Goal of the exercise
Set the records down again in full, with every word kept.

[Collected data entries]
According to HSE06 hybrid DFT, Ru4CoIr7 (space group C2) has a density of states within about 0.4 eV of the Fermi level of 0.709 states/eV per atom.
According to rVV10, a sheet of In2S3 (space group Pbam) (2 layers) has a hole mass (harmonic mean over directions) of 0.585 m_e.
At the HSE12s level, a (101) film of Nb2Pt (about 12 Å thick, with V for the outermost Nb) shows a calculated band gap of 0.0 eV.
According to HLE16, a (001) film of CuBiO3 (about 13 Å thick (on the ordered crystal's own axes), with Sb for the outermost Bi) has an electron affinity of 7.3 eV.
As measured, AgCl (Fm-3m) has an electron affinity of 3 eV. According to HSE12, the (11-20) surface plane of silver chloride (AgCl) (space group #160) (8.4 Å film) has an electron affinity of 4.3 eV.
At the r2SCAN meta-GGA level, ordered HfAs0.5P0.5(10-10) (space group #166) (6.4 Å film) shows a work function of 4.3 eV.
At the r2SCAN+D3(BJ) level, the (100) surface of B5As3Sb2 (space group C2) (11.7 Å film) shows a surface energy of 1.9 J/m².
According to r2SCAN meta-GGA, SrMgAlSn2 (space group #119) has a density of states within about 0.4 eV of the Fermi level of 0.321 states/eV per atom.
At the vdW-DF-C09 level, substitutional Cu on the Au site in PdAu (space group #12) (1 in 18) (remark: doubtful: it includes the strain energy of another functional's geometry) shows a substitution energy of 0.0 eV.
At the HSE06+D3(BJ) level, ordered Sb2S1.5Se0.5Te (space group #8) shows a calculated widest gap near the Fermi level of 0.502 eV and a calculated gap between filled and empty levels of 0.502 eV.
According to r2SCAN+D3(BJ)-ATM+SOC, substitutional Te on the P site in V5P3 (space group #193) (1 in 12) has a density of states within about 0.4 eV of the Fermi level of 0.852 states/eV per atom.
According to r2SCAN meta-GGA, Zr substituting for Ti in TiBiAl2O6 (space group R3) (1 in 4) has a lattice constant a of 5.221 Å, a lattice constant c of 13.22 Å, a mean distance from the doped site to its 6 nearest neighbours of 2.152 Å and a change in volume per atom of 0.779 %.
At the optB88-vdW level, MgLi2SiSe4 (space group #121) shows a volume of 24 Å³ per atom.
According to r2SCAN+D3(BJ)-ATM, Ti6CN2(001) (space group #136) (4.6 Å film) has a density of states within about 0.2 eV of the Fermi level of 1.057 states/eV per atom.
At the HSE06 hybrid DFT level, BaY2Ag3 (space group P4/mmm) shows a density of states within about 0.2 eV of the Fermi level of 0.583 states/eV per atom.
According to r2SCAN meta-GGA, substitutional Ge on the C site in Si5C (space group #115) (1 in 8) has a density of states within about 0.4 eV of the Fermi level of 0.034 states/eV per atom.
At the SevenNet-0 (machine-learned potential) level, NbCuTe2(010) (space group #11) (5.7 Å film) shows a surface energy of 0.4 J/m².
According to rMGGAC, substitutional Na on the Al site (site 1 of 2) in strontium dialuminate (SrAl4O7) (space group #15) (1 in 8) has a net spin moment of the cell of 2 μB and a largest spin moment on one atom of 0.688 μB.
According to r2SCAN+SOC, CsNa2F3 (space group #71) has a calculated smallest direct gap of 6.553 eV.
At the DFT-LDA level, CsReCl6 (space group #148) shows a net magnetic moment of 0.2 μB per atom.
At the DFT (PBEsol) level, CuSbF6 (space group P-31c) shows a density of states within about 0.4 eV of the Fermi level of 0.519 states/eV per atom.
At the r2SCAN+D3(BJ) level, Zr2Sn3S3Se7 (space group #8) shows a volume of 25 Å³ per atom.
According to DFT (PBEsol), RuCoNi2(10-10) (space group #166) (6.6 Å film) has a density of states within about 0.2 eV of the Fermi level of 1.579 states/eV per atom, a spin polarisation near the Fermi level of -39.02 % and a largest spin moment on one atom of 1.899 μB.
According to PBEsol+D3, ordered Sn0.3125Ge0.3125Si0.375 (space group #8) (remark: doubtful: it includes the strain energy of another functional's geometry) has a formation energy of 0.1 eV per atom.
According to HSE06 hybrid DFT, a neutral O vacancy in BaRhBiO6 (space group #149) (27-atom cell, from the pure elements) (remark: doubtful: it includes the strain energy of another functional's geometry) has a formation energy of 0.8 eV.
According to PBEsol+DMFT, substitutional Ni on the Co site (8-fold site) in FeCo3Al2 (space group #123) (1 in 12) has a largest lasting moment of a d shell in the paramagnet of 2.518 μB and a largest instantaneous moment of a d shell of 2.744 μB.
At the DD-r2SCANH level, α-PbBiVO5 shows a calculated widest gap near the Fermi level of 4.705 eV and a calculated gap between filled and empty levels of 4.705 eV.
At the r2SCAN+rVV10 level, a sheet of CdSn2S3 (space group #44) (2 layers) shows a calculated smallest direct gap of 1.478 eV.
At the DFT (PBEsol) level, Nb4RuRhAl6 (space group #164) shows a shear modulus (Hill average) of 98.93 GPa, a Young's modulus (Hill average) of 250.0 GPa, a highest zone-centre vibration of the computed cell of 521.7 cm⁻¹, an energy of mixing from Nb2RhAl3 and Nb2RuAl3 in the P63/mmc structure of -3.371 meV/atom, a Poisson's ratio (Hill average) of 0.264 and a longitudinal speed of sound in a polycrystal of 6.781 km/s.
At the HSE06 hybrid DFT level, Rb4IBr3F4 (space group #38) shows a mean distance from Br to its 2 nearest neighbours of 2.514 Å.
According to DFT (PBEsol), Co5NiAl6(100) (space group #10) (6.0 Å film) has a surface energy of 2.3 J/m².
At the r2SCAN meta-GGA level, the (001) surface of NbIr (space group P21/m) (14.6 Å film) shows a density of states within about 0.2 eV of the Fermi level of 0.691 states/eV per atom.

Task result
According to HSE06 hybrid DFT, Ru4CoIr7 (space group C2) has a density of states within about 0.4 eV of the Fermi level of 0.709 states/eV per atom.
According to rVV10, a sheet of In2S3 (space group Pbam) (2 layers) has a hole mass (harmonic mean over directions) of 0.585 m_e.
At the HSE12s level, a (101) film of Nb2Pt (about 12 Å thick, with V for the outermost Nb) shows a calculated band gap of 0.0 eV.
According to HLE16, a (001) film of CuBiO3 (about 13 Å thick (on the ordered crystal's own axes), with Sb for the outermost Bi) has an electron affinity of 7.3 eV.
As measured, AgCl (Fm-3m) has an electron affinity of 3 eV. According to HSE12, the (11-20) surface plane of silver chloride (AgCl) (space group #160) (8.4 Å film) has an electron affinity of 4.3 eV.
At the r2SCAN meta-GGA level, ordered HfAs0.5P0.5(10-10) (space group #166) (6.4 Å film) shows a work function of 4.3 eV.
At the r2SCAN+D3(BJ) level, the (100) surface of B5As3Sb2 (space group C2) (11.7 Å film) shows a surface energy of 1.9 J/m².
According to r2SCAN meta-GGA, SrMgAlSn2 (space group #119) has a density of states within about 0.4 eV of the Fermi level of 0.321 states/eV per atom.
At the vdW-DF-C09 level, substitutional Cu on the Au site in PdAu (space group #12) (1 in 18) (remark: doubtful: it includes the strain energy of another functional's geometry) shows a substitution energy of 0.0 eV.
At the HSE06+D3(BJ) level, ordered Sb2S1.5Se0.5Te (space group #8) shows a calculated widest gap near the Fermi level of 0.502 eV and a calculated gap between filled and empty levels of 0.502 eV.
According to r2SCAN+D3(BJ)-ATM+SOC, substitutional Te on the P site in V5P3 (space group #193) (1 in 12) has a density of states within about 0.4 eV of the Fermi level of 0.852 states/eV per atom.
According to r2SCAN meta-GGA, Zr substituting for Ti in TiBiAl2O6 (space group R3) (1 in 4) has a lattice constant a of 5.221 Å, a lattice constant c of 13.22 Å, a mean distance from the doped site to its 6 nearest neighbours of 2.152 Å and a change in volume per atom of 0.779 %.
At the optB88-vdW level, MgLi2SiSe4 (space group #121) shows a volume of 24 Å³ per atom.
According to r2SCAN+D3(BJ)-ATM, Ti6CN2(001) (space group #136) (4.6 Å film) has a density of states within about 0.2 eV of the Fermi level of 1.057 states/eV per atom.
At the HSE06 hybrid DFT level, BaY2Ag3 (space group P4/mmm) shows a density of states within about 0.2 eV of the Fermi level of 0.583 states/eV per atom.
According to r2SCAN meta-GGA, substitutional Ge on the C site in Si5C (space group #115) (1 in 8) has a density of states within about 0.4 eV of the Fermi level of 0.034 states/eV per atom.
At the SevenNet-0 (machine-learned potential) level, NbCuTe2(010) (space group #11) (5.7 Å film) shows a surface energy of 0.4 J/m².
According to rMGGAC, substitutional Na on the Al site (site 1 of 2) in strontium dialuminate (SrAl4O7) (space group #15) (1 in 8) has a net spin moment of the cell of 2 μB and a largest spin moment on one atom of 0.688 μB.
According to r2SCAN+SOC, CsNa2F3 (space group #71) has a calculated smallest direct gap of 6.553 eV.
At the DFT-LDA level, CsReCl6 (space group #148) shows a net magnetic moment of 0.2 μB per atom.
At the DFT (PBEsol) level, CuSbF6 (space group P-31c) shows a density of states within about 0.4 eV of the Fermi level of 0.519 states/eV per atom.
At the r2SCAN+D3(BJ) level, Zr2Sn3S3Se7 (space group #8) shows a volume of 25 Å³ per atom.
According to DFT (PBEsol), RuCoNi2(10-10) (space group #166) (6.6 Å film) has a density of states within about 0.2 eV of the Fermi level of 1.579 states/eV per atom, a spin polarisation near the Fermi level of -39.02 % and a largest spin moment on one atom of 1.899 μB.
According to PBEsol+D3, ordered Sn0.3125Ge0.3125Si0.375 (space group #8) (remark: doubtful: it includes the strain energy of another functional's geometry) has a formation energy of 0.1 eV per atom.
According to HSE06 hybrid DFT, a neutral O vacancy in BaRhBiO6 (space group #149) (27-atom cell, from the pure elements) (remark: doubtful: it includes the strain energy of another functional's geometry) has a formation energy of 0.8 eV.
According to PBEsol+DMFT, substitutional Ni on the Co site (8-fold site) in FeCo3Al2 (space group #123) (1 in 12) has a largest lasting moment of a d shell in the paramagnet of 2.518 μB and a largest instantaneous moment of a d shell of 2.744 μB.
At the DD-r2SCANH level, α-PbBiVO5 shows a calculated widest gap near the Fermi level of 4.705 eV and a calculated gap between filled and empty levels of 4.705 eV.
At the r2SCAN+rVV10 level, a sheet of CdSn2S3 (space group #44) (2 layers) shows a calculated smallest direct gap of 1.478 eV.
At the DFT (PBEsol) level, Nb4RuRhAl6 (space group #164) shows a shear modulus (Hill average) of 98.93 GPa, a Young's modulus (Hill average) of 250.0 GPa, a highest zone-centre vibration of the computed cell of 521.7 cm⁻¹, an energy of mixing from Nb2RhAl3 and Nb2RuAl3 in the P63/mmc structure of -3.371 meV/atom, a Poisson's ratio (Hill average) of 0.264 and a longitudinal speed of sound in a polycrystal of 6.781 km/s.
At the HSE06 hybrid DFT level, Rb4IBr3F4 (space group #38) shows a mean distance from Br to its 2 nearest neighbours of 2.514 Å.
According to DFT (PBEsol), Co5NiAl6(100) (space group #10) (6.0 Å film) has a surface energy of 2.3 J/m².
At the r2SCAN meta-GGA level, the (001) surface of NbIr (space group P21/m) (14.6 Å film) shows a density of states within about 0.2 eV of the Fermi level of 0.691 states/eV per atom.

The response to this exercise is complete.